__Exercise__
Each line from the start of the records through the line containing "reaction SiIOH* →" is to be transcribed exactly, and no other line is to be included.

[Collected data]
===

Crystal  Case  Method  Remark  Result
reaction SiIOH* → OH* + SiI* on Ru/Si-terminated CsCl-type RuSi(110)  -  rev-vdW-DF2  this method missed its lab check; the saddle has no imaginary mode on a rigid slab  intrinsic activation energy of the surface step, from the adsorbed reactant 0.95 eV
tetragonal (P42/nmc) HfO2 with Sn on 6.25% of the cation sites and uncompensated vacancies on 1.56% of the O sites  stress-free, one quasi-random Hf30Sn2O63 cell  r2SCAN+rVV10  the tetragonal cell is distorted, and is tetragonal only on average  effective coordination number of Sn 4.7; mean interatomic distance from Sn to its bonded neighbors 2.097 Å; effective coordination number of Hf 6.5; mean interatomic distance from Hf to its bonded neighbors 2.129 Å; effective coordination number of O 3.3; mean interatomic distance from O to its bonded neighbors 2.128 Å
amorphous 2:1:1 indium-gallium-zinc oxide  O atom (bonded to 2 In, 1 Ga and 1 Zn; 2.94 Å from the defect) at an O vacancy (charge 0; the missing O was bonded to 1 In, 1 Ga and 1 Zn; nearest metals Ga at 1.4 Å, In at 1.8 Å, Zn at 2.0 Å, In at 3.6 Å and In at 3.8 Å)  HSE06 on r2SCAN geometries  such values missed their lab check; a learned potential made the glass  ¹⁷O NMR quadrupolar coupling parameter C_Q 0.94 MHz
the gas-phase ion-pair formation e⁻ + WCpH2 → WH2⁺ (rearranged) + Cp⁻ + e⁻  -  CCSD(T)//ωB97X-D3(BJ)  not checked against measurements; a ground state's spin is unsure  thermochemical reaction threshold ΔE(0 K) 10.68 eV
amorphous 5:1:3 indium-gallium-zinc oxide  H atom (of a hydroxyl; nearest O at 1.026 and 1.54 Å; its O has Ga at 1.84 Å (which has 4 O), Zn at 2.14 Å (5 O), In at 2.28 Å (4 O)) at interstitial H (charge -1; as a hydroxyl; nearest metals Ga at 2.4 Å, Ga at 2.6 Å, Zn at 2.6 Å, In at 2.7 Å and In at 2.8 Å)  LAK on r2SCAN geometries  such values missed their lab check, which had only other elements; a learned potential made the glass; it may ionize in a larger cell; metals trap two of the electrons, and in HSE06 such forms are almost never as stable as charge +1; includes a lasting rearrangement of the glass  electric quadrupole coupling constant C_Q of the ²H nucleus 0.137 MHz; quadrupolar asymmetry 0.08
the reaction TaBr* → Ta* + Br* on Si-terminated TaSi2(10-12)  -  RPBE//rev-vdW-DF2  -  intrinsic activation energy of the surface step, from the adsorbed reactant 1.61 eV
near-interface O vacancy in HfO2/SiO2/strained Si0.75Ge0.25(001) (in-plane lattice constant of Si)  0.3 Å into the Si0.75Ge0.25 from interface 1, the upper (001) face of Si0.75Ge0.25 against SiO2, total charge 0, reaction: Si-Si + NH3 → Si-NH2 + H-Si  r2SCAN+rVV10  one path at one site in one model; not checked against measurements  forward barrier height 3.76 eV; reverse activation energy 1.34 eV; reaction energy ΔEr (EFS − EIS) 2.42 eV
a-InGaZnO (In:Ga:Zn = 2:3:1) with one O atom replaced by F  at an O site originally bonded to Ga at 1.86 Å, In at 2.05 Å, Ga at 2.23 Å, Fermi level at the conduction band minimum, against ½F2 and ½O2  HSE06  a learned potential made the glass; not checked against measurements; one site in one model; may include the glass's own relaxation  E_form, charge state +1 -0.54 eV; E_form, charge state -1 -0.32 eV
CH4 on H-terminated Si0.5Ge0.5(100)-(2×1), with one H per dimer atom  non-dissociative adsorption, θ = 0.82 nm⁻²  r2SCAN+rVV10  one random arrangement of the alloy  deformation energy of the surface 0.00 eV; adsorbate strain energy (distortion/interaction analysis) 0.00 eV; interaction energy of the strained adsorbate and surface in the distortion/interaction analysis -0.13 eV; nonlocal correlation contribution to the adsorption energy (dispersion) -0.10 eV; ZPE change on adsorption 0.02 eV; highest harmonic vibrational frequency of the adsorbate 3147 cm-1
amorphous In-Ga-Zn oxide (In:Ga:Zn = 1:3:2)  Ga atom (bonded to 4 O; 3.46 Å from the defect) at an O vacancy (charge 0; the missing O was bonded to 3 Ga; nearest metals Ga at 1.4 Å, Ga at 1.7 Å, Ga at 2.1 Å, Ga at 3.5 Å and Ga at 3.5 Å)  HSE06 on r2SCAN geometries  such values missed their lab check; a learned potential made the glass  C_Q(⁷¹Ga) -15.5 MHz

===

__Reply to the task__
Crystal  Case  Method  Remark  Result
reaction SiIOH* → OH* + SiI* on Ru/Si-terminated CsCl-type RuSi(110)  -  rev-vdW-DF2  this method missed its lab check; the saddle has no imaginary mode on a rigid slab  intrinsic activation energy of the surface step, from the adsorbed reactant 0.95 eV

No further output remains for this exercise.